▶ [Work order]:
Report each line of the entries below that includes "adsorbate".
[Information provided — start]
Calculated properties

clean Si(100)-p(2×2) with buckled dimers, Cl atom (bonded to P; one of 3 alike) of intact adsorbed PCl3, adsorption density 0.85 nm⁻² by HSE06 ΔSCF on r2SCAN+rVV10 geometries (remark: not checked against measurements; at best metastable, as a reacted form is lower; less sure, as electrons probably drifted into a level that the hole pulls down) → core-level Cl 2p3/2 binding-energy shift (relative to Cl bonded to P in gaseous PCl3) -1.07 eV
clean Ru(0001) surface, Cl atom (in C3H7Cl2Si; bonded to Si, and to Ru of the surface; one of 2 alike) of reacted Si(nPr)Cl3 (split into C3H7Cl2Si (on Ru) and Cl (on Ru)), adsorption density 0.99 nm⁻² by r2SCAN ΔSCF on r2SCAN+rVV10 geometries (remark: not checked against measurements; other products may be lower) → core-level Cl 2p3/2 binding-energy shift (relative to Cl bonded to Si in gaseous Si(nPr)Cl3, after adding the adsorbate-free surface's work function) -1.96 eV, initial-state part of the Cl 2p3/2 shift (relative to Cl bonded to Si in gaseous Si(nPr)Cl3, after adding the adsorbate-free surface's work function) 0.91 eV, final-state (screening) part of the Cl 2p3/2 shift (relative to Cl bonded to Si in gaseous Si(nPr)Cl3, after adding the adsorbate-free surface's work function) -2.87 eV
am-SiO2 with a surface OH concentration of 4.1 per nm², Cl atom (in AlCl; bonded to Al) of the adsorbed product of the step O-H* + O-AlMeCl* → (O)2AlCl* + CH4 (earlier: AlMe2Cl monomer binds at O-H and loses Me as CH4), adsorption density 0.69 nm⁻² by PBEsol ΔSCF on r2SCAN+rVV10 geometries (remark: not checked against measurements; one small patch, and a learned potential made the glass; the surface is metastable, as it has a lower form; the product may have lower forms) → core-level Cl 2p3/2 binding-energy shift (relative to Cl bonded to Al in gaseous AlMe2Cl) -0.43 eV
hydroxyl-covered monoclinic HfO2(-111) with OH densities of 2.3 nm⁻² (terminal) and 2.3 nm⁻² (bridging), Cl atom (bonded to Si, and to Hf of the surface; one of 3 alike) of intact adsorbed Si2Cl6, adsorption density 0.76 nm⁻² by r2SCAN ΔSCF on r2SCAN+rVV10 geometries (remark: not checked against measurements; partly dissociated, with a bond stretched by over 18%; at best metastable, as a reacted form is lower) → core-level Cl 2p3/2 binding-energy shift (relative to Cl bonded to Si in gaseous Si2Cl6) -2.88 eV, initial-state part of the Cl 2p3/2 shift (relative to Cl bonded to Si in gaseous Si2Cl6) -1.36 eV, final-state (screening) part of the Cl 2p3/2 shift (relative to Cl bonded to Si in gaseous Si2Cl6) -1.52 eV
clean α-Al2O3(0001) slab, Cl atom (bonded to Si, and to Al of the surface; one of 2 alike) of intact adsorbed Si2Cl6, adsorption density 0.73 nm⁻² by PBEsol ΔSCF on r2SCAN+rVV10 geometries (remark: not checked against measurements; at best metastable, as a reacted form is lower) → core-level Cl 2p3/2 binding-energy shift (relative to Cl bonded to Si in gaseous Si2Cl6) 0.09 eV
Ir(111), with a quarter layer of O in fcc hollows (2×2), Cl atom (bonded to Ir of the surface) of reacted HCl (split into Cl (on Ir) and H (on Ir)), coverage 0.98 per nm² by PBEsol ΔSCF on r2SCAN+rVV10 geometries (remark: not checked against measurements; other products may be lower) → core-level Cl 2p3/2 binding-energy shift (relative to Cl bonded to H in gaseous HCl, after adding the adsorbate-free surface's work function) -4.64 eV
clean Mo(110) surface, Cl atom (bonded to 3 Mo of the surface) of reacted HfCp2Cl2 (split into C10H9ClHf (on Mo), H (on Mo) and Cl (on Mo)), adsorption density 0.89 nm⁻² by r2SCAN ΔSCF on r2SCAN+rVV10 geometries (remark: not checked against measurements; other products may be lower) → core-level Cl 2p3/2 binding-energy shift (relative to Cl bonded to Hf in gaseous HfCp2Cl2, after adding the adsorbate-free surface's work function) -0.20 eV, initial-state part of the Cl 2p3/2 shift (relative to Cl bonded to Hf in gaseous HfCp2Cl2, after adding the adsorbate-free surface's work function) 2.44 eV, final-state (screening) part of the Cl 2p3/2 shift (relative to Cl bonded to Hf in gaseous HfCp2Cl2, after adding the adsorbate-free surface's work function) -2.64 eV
[Information provided — finish]
▶ [Answer to the problem]:
clean Ru(0001) surface, Cl atom (in C3H7Cl2Si; bonded to Si, and to Ru of the surface; one of 2 alike) of reacted Si(nPr)Cl3 (split into C3H7Cl2Si (on Ru) and Cl (on Ru)), adsorption density 0.99 nm⁻² by r2SCAN ΔSCF on r2SCAN+rVV10 geometries (remark: not checked against measurements; other products may be lower) → core-level Cl 2p3/2 binding-energy shift (relative to Cl bonded to Si in gaseous Si(nPr)Cl3, after adding the adsorbate-free surface's work function) -1.96 eV, initial-state part of the Cl 2p3/2 shift (relative to Cl bonded to Si in gaseous Si(nPr)Cl3, after adding the adsorbate-free surface's work function) 0.91 eV, final-state (screening) part of the Cl 2p3/2 shift (relative to Cl bonded to Si in gaseous Si(nPr)Cl3, after adding the adsorbate-free surface's work function) -2.87 eV
Ir(111), with a quarter layer of O in fcc hollows (2×2), Cl atom (bonded to Ir of the surface) of reacted HCl (split into Cl (on Ir) and H (on Ir)), coverage 0.98 per nm² by PBEsol ΔSCF on r2SCAN+rVV10 geometries (remark: not checked against measurements; other products may be lower) → core-level Cl 2p3/2 binding-energy shift (relative to Cl bonded to H in gaseous HCl, after adding the adsorbate-free surface's work function) -4.64 eV
clean Mo(110) surface, Cl atom (bonded to 3 Mo of the surface) of reacted HfCp2Cl2 (split into C10H9ClHf (on Mo), H (on Mo) and Cl (on Mo)), adsorption density 0.89 nm⁻² by r2SCAN ΔSCF on r2SCAN+rVV10 geometries (remark: not checked against measurements; other products may be lower) → core-level Cl 2p3/2 binding-energy shift (relative to Cl bonded to Hf in gaseous HfCp2Cl2, after adding the adsorbate-free surface's work function) -0.20 eV, initial-state part of the Cl 2p3/2 shift (relative to Cl bonded to Hf in gaseous HfCp2Cl2, after adding the adsorbate-free surface's work function) 2.44 eV, final-state (screening) part of the Cl 2p3/2 shift (relative to Cl bonded to Hf in gaseous HfCp2Cl2, after adding the adsorbate-free surface's work function) -2.64 eV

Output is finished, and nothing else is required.